Among the records that follow, set down only the lines from the one containing "Compound & Space" to the one containing "tetragonal UIr2Si2 &", both included, exactly.
Start of Records for this task
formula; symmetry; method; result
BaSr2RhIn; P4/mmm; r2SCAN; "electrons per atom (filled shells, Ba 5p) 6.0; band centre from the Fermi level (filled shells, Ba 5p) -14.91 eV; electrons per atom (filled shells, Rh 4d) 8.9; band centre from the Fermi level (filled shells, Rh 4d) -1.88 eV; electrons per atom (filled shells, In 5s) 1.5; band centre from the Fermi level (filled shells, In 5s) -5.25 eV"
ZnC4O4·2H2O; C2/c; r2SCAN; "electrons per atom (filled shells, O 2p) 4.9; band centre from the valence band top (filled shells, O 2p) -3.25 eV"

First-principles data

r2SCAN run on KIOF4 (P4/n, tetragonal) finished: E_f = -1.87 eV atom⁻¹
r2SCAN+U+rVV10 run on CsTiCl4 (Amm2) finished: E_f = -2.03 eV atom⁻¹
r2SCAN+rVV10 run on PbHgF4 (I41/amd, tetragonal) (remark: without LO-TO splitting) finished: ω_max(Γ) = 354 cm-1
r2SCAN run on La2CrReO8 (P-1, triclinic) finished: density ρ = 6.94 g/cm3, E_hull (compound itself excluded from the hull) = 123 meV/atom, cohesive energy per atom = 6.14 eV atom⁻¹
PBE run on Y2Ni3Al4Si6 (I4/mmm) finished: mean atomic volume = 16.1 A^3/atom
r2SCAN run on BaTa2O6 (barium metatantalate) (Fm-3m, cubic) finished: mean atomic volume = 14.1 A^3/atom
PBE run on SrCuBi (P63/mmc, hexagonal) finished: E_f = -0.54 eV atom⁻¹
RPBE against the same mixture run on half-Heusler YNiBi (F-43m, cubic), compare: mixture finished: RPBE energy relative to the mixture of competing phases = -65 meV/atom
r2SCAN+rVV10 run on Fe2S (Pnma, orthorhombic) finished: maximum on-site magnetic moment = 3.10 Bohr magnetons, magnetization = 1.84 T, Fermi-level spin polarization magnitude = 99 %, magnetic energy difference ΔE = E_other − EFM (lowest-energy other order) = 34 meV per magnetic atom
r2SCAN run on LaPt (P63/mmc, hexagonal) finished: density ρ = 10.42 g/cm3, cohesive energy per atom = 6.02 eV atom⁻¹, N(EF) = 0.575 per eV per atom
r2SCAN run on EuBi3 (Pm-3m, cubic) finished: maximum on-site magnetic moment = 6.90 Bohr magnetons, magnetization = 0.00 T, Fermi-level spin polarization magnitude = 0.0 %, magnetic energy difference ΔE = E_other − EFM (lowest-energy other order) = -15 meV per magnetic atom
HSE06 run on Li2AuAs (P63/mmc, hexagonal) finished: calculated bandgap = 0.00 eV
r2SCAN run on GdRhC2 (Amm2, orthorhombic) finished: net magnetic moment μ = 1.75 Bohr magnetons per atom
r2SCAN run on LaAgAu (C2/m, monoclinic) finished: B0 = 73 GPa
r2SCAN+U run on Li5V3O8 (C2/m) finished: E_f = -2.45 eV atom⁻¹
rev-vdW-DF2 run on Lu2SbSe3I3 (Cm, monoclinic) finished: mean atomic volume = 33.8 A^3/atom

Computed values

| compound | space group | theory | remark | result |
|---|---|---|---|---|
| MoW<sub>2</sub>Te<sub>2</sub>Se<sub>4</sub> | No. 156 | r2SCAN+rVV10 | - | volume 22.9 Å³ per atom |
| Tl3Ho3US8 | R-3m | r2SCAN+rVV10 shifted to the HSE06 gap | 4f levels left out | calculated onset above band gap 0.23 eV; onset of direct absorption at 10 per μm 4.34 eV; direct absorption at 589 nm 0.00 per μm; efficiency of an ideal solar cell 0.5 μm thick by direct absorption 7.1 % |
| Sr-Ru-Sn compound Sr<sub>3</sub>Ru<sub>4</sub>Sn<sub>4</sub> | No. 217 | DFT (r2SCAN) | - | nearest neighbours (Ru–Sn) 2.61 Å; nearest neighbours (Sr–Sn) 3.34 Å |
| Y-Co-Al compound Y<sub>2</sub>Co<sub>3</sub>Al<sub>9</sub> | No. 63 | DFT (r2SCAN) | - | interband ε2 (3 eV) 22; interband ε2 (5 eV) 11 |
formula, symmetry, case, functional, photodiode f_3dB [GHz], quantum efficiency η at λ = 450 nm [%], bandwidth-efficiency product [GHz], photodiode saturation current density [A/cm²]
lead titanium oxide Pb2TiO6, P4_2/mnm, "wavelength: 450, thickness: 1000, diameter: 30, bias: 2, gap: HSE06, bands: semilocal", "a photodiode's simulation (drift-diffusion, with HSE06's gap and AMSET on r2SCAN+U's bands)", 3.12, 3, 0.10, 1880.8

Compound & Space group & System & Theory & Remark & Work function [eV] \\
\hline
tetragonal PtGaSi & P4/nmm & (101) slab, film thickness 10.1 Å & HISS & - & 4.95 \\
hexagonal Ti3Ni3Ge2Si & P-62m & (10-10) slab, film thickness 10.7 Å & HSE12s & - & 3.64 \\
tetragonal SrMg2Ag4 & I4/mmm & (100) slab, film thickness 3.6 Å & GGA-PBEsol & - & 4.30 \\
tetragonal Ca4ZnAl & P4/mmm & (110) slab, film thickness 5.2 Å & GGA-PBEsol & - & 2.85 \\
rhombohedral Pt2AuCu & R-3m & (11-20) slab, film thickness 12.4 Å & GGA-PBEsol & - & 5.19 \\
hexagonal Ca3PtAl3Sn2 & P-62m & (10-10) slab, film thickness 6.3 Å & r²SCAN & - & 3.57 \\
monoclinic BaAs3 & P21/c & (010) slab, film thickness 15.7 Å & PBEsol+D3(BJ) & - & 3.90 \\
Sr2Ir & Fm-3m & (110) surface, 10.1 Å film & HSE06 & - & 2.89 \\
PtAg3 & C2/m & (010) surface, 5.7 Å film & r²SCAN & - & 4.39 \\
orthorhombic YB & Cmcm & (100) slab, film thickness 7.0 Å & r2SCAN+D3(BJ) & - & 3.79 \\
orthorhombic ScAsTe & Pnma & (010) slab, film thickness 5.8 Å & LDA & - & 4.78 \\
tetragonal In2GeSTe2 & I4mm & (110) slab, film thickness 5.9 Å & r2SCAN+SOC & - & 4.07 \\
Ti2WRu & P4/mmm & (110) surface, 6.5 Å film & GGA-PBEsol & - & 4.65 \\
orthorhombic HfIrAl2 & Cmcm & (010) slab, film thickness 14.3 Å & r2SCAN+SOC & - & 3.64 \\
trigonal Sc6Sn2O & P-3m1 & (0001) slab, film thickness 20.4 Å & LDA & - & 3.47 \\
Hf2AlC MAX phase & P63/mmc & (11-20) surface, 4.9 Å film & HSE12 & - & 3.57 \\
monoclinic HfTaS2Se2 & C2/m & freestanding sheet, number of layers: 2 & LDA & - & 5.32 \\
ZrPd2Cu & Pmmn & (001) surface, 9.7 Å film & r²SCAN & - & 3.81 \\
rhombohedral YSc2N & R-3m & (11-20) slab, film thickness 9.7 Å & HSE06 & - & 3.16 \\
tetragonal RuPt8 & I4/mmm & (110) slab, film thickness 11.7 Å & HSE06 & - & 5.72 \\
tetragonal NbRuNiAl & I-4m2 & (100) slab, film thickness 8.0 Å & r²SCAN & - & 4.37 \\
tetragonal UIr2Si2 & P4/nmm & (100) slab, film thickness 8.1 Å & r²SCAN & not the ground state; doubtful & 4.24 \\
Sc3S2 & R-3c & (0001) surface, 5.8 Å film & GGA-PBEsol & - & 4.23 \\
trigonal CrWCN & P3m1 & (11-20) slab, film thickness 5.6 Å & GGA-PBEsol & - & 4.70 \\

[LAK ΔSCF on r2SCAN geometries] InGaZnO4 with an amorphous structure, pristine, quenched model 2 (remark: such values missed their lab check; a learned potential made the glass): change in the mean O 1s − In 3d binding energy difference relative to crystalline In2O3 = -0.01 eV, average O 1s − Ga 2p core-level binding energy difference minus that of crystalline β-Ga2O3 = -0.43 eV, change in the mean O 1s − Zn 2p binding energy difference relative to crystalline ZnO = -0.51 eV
End of Records for this task
# Exercise answer
Compound & Space group & System & Theory & Remark & Work function [eV] \\
\hline
tetragonal PtGaSi & P4/nmm & (101) slab, film thickness 10.1 Å & HISS & - & 4.95 \\
hexagonal Ti3Ni3Ge2Si & P-62m & (10-10) slab, film thickness 10.7 Å & HSE12s & - & 3.64 \\
tetragonal SrMg2Ag4 & I4/mmm & (100) slab, film thickness 3.6 Å & GGA-PBEsol & - & 4.30 \\
tetragonal Ca4ZnAl & P4/mmm & (110) slab, film thickness 5.2 Å & GGA-PBEsol & - & 2.85 \\
rhombohedral Pt2AuCu & R-3m & (11-20) slab, film thickness 12.4 Å & GGA-PBEsol & - & 5.19 \\
hexagonal Ca3PtAl3Sn2 & P-62m & (10-10) slab, film thickness 6.3 Å & r²SCAN & - & 3.57 \\
monoclinic BaAs3 & P21/c & (010) slab, film thickness 15.7 Å & PBEsol+D3(BJ) & - & 3.90 \\
Sr2Ir & Fm-3m & (110) surface, 10.1 Å film & HSE06 & - & 2.89 \\
PtAg3 & C2/m & (010) surface, 5.7 Å film & r²SCAN & - & 4.39 \\
orthorhombic YB & Cmcm & (100) slab, film thickness 7.0 Å & r2SCAN+D3(BJ) & - & 3.79 \\
orthorhombic ScAsTe & Pnma & (010) slab, film thickness 5.8 Å & LDA & - & 4.78 \\
tetragonal In2GeSTe2 & I4mm & (110) slab, film thickness 5.9 Å & r2SCAN+SOC & - & 4.07 \\
Ti2WRu & P4/mmm & (110) surface, 6.5 Å film & GGA-PBEsol & - & 4.65 \\
orthorhombic HfIrAl2 & Cmcm & (010) slab, film thickness 14.3 Å & r2SCAN+SOC & - & 3.64 \\
trigonal Sc6Sn2O & P-3m1 & (0001) slab, film thickness 20.4 Å & LDA & - & 3.47 \\
Hf2AlC MAX phase & P63/mmc & (11-20) surface, 4.9 Å film & HSE12 & - & 3.57 \\
monoclinic HfTaS2Se2 & C2/m & freestanding sheet, number of layers: 2 & LDA & - & 5.32 \\
ZrPd2Cu & Pmmn & (001) surface, 9.7 Å film & r²SCAN & - & 3.81 \\
rhombohedral YSc2N & R-3m & (11-20) slab, film thickness 9.7 Å & HSE06 & - & 3.16 \\
tetragonal RuPt8 & I4/mmm & (110) slab, film thickness 11.7 Å & HSE06 & - & 5.72 \\
tetragonal NbRuNiAl & I-4m2 & (100) slab, film thickness 8.0 Å & r²SCAN & - & 4.37 \\
tetragonal UIr2Si2 & P4/nmm & (100) slab, film thickness 8.1 Å & r²SCAN & not the ground state; doubtful & 4.24 \\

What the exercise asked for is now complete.